> **EXERCISE DIRECTIONS**
For each line in the records, produce an exact copy.

Stored data entries:
-=-=-=-=-

DFT results

formula  symmetry  method  result
tetragonal O4PtV  I41md  r2SCAN+U  phonon mean free path at 50% cumulative lattice thermal conductivity at 300 K (BTE, r2SCAN+U) 97.4 nm; relative weight of four-phonon processes in the scattering of heat-conducting phonons at 300 K (r2SCAN+U Boltzmann transport) 3.0 %
Nd2CoPtO6  P21/c  r2SCAN+U  phonon mean free path at 50% cumulative lattice thermal conductivity at 300 K (BTE, r2SCAN+U) 42.1 nm; relative weight of four-phonon processes in the scattering of heat-conducting phonons at 300 K (r2SCAN+U Boltzmann transport) 4.3 %; κL/κL,bulk for 50 nm grains at 300 K (r2SCAN+U) 55.1 %
SmCrO3  Pnma  r2SCAN+U  phonon mean free path at 50% cumulative lattice thermal conductivity at 300 K (BTE, r2SCAN+U) 99.6 nm; relative weight of four-phonon processes in the scattering of heat-conducting phonons at 300 K (r2SCAN+U Boltzmann transport) 4.9 %
monoclinic F3LiOV  P21  r2SCAN+U  phonon mean free path at 50% cumulative lattice thermal conductivity at 300 K (BTE, r2SCAN+U) 16.7 nm; relative weight of four-phonon processes in the scattering of heat-conducting phonons at 300 K (r2SCAN+U Boltzmann transport) 16.0 %; κL/κL,bulk for 50 nm grains at 300 K (r2SCAN+U) 74.9 %
tetragonal AlCoMg30O32  P4/mmm  r2SCAN+U  phonon mean free path at 50% cumulative lattice thermal conductivity at 300 K (BTE, r2SCAN+U) 255.1 nm; relative weight of four-phonon processes in the scattering of heat-conducting phonons at 300 K (r2SCAN+U Boltzmann transport) 3.8 %
CuTiO3  P-1  r2SCAN+U  phonon mean free path at 50% cumulative lattice thermal conductivity at 300 K (BTE, r2SCAN+U) 46.0 nm; relative weight of four-phonon processes in the scattering of heat-conducting phonons at 300 K (r2SCAN+U Boltzmann transport) 11.0 %
monoclinic Cu11Mn13O32  C2/m  r2SCAN+U  phonon mean free path at 50% cumulative lattice thermal conductivity at 300 K (BTE, r2SCAN+U) 34.4 nm; relative weight of four-phonon processes in the scattering of heat-conducting phonons at 300 K (r2SCAN+U Boltzmann transport) 6.0 %; κL/κL,bulk for 50 nm grains at 300 K (r2SCAN+U) 63.7 %
α-quartz-type ferric phosphate  -  r2SCAN+U  phonon mean free path at 50% cumulative lattice thermal conductivity at 300 K (BTE, r2SCAN+U) 13.0 nm; relative weight of four-phonon processes in the scattering of heat-conducting phonons at 300 K (r2SCAN+U Boltzmann transport) 45.2 %
monoclinic NiO6Sr2U  P21/c  r2SCAN+U  phonon mean free path at 50% cumulative lattice thermal conductivity at 300 K (BTE, r2SCAN+U) 27.5 nm; relative weight of four-phonon processes in the scattering of heat-conducting phonons at 300 K (r2SCAN+U Boltzmann transport) 6.5 %
trigonal Ca2O3V  P-3m1  r2SCAN+U  phonon mean free path at 50% cumulative lattice thermal conductivity at 300 K (BTE, r2SCAN+U) 33.6 nm; relative weight of four-phonon processes in the scattering of heat-conducting phonons at 300 K (r2SCAN+U Boltzmann transport) 6.5 %
orthorhombic LiMnO4V  Cmcm  r2SCAN+U  phonon mean free path at 50% cumulative lattice thermal conductivity at 300 K (BTE, r2SCAN+U) 21.7 nm; relative weight of four-phonon processes in the scattering of heat-conducting phonons at 300 K (r2SCAN+U Boltzmann transport) 6.7 %; gain in phonon thermal conductivity at 300 K with a single isotope per element (r2SCAN with a Hubbard U) 0.2 %
Cu2Mg(PO4)2  P1  r2SCAN+U  phonon mean free path at 50% cumulative lattice thermal conductivity at 300 K (BTE, r2SCAN+U) 50.0 nm; relative weight of four-phonon processes in the scattering of heat-conducting phonons at 300 K (r2SCAN+U Boltzmann transport) 9.0 %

-=-=-=-=-

> **REPLY**
DFT results

formula  symmetry  method  result
tetragonal O4PtV  I41md  r2SCAN+U  phonon mean free path at 50% cumulative lattice thermal conductivity at 300 K (BTE, r2SCAN+U) 97.4 nm; relative weight of four-phonon processes in the scattering of heat-conducting phonons at 300 K (r2SCAN+U Boltzmann transport) 3.0 %
Nd2CoPtO6  P21/c  r2SCAN+U  phonon mean free path at 50% cumulative lattice thermal conductivity at 300 K (BTE, r2SCAN+U) 42.1 nm; relative weight of four-phonon processes in the scattering of heat-conducting phonons at 300 K (r2SCAN+U Boltzmann transport) 4.3 %; κL/κL,bulk for 50 nm grains at 300 K (r2SCAN+U) 55.1 %
SmCrO3  Pnma  r2SCAN+U  phonon mean free path at 50% cumulative lattice thermal conductivity at 300 K (BTE, r2SCAN+U) 99.6 nm; relative weight of four-phonon processes in the scattering of heat-conducting phonons at 300 K (r2SCAN+U Boltzmann transport) 4.9 %
monoclinic F3LiOV  P21  r2SCAN+U  phonon mean free path at 50% cumulative lattice thermal conductivity at 300 K (BTE, r2SCAN+U) 16.7 nm; relative weight of four-phonon processes in the scattering of heat-conducting phonons at 300 K (r2SCAN+U Boltzmann transport) 16.0 %; κL/κL,bulk for 50 nm grains at 300 K (r2SCAN+U) 74.9 %
tetragonal AlCoMg30O32  P4/mmm  r2SCAN+U  phonon mean free path at 50% cumulative lattice thermal conductivity at 300 K (BTE, r2SCAN+U) 255.1 nm; relative weight of four-phonon processes in the scattering of heat-conducting phonons at 300 K (r2SCAN+U Boltzmann transport) 3.8 %
CuTiO3  P-1  r2SCAN+U  phonon mean free path at 50% cumulative lattice thermal conductivity at 300 K (BTE, r2SCAN+U) 46.0 nm; relative weight of four-phonon processes in the scattering of heat-conducting phonons at 300 K (r2SCAN+U Boltzmann transport) 11.0 %
monoclinic Cu11Mn13O32  C2/m  r2SCAN+U  phonon mean free path at 50% cumulative lattice thermal conductivity at 300 K (BTE, r2SCAN+U) 34.4 nm; relative weight of four-phonon processes in the scattering of heat-conducting phonons at 300 K (r2SCAN+U Boltzmann transport) 6.0 %; κL/κL,bulk for 50 nm grains at 300 K (r2SCAN+U) 63.7 %
α-quartz-type ferric phosphate  -  r2SCAN+U  phonon mean free path at 50% cumulative lattice thermal conductivity at 300 K (BTE, r2SCAN+U) 13.0 nm; relative weight of four-phonon processes in the scattering of heat-conducting phonons at 300 K (r2SCAN+U Boltzmann transport) 45.2 %
monoclinic NiO6Sr2U  P21/c  r2SCAN+U  phonon mean free path at 50% cumulative lattice thermal conductivity at 300 K (BTE, r2SCAN+U) 27.5 nm; relative weight of four-phonon processes in the scattering of heat-conducting phonons at 300 K (r2SCAN+U Boltzmann transport) 6.5 %
trigonal Ca2O3V  P-3m1  r2SCAN+U  phonon mean free path at 50% cumulative lattice thermal conductivity at 300 K (BTE, r2SCAN+U) 33.6 nm; relative weight of four-phonon processes in the scattering of heat-conducting phonons at 300 K (r2SCAN+U Boltzmann transport) 6.5 %
orthorhombic LiMnO4V  Cmcm  r2SCAN+U  phonon mean free path at 50% cumulative lattice thermal conductivity at 300 K (BTE, r2SCAN+U) 21.7 nm; relative weight of four-phonon processes in the scattering of heat-conducting phonons at 300 K (r2SCAN+U Boltzmann transport) 6.7 %; gain in phonon thermal conductivity at 300 K with a single isotope per element (r2SCAN with a Hubbard U) 0.2 %
Cu2Mg(PO4)2  P1  r2SCAN+U  phonon mean free path at 50% cumulative lattice thermal conductivity at 300 K (BTE, r2SCAN+U) 50.0 nm; relative weight of four-phonon processes in the scattering of heat-conducting phonons at 300 K (r2SCAN+U Boltzmann transport) 9.0 %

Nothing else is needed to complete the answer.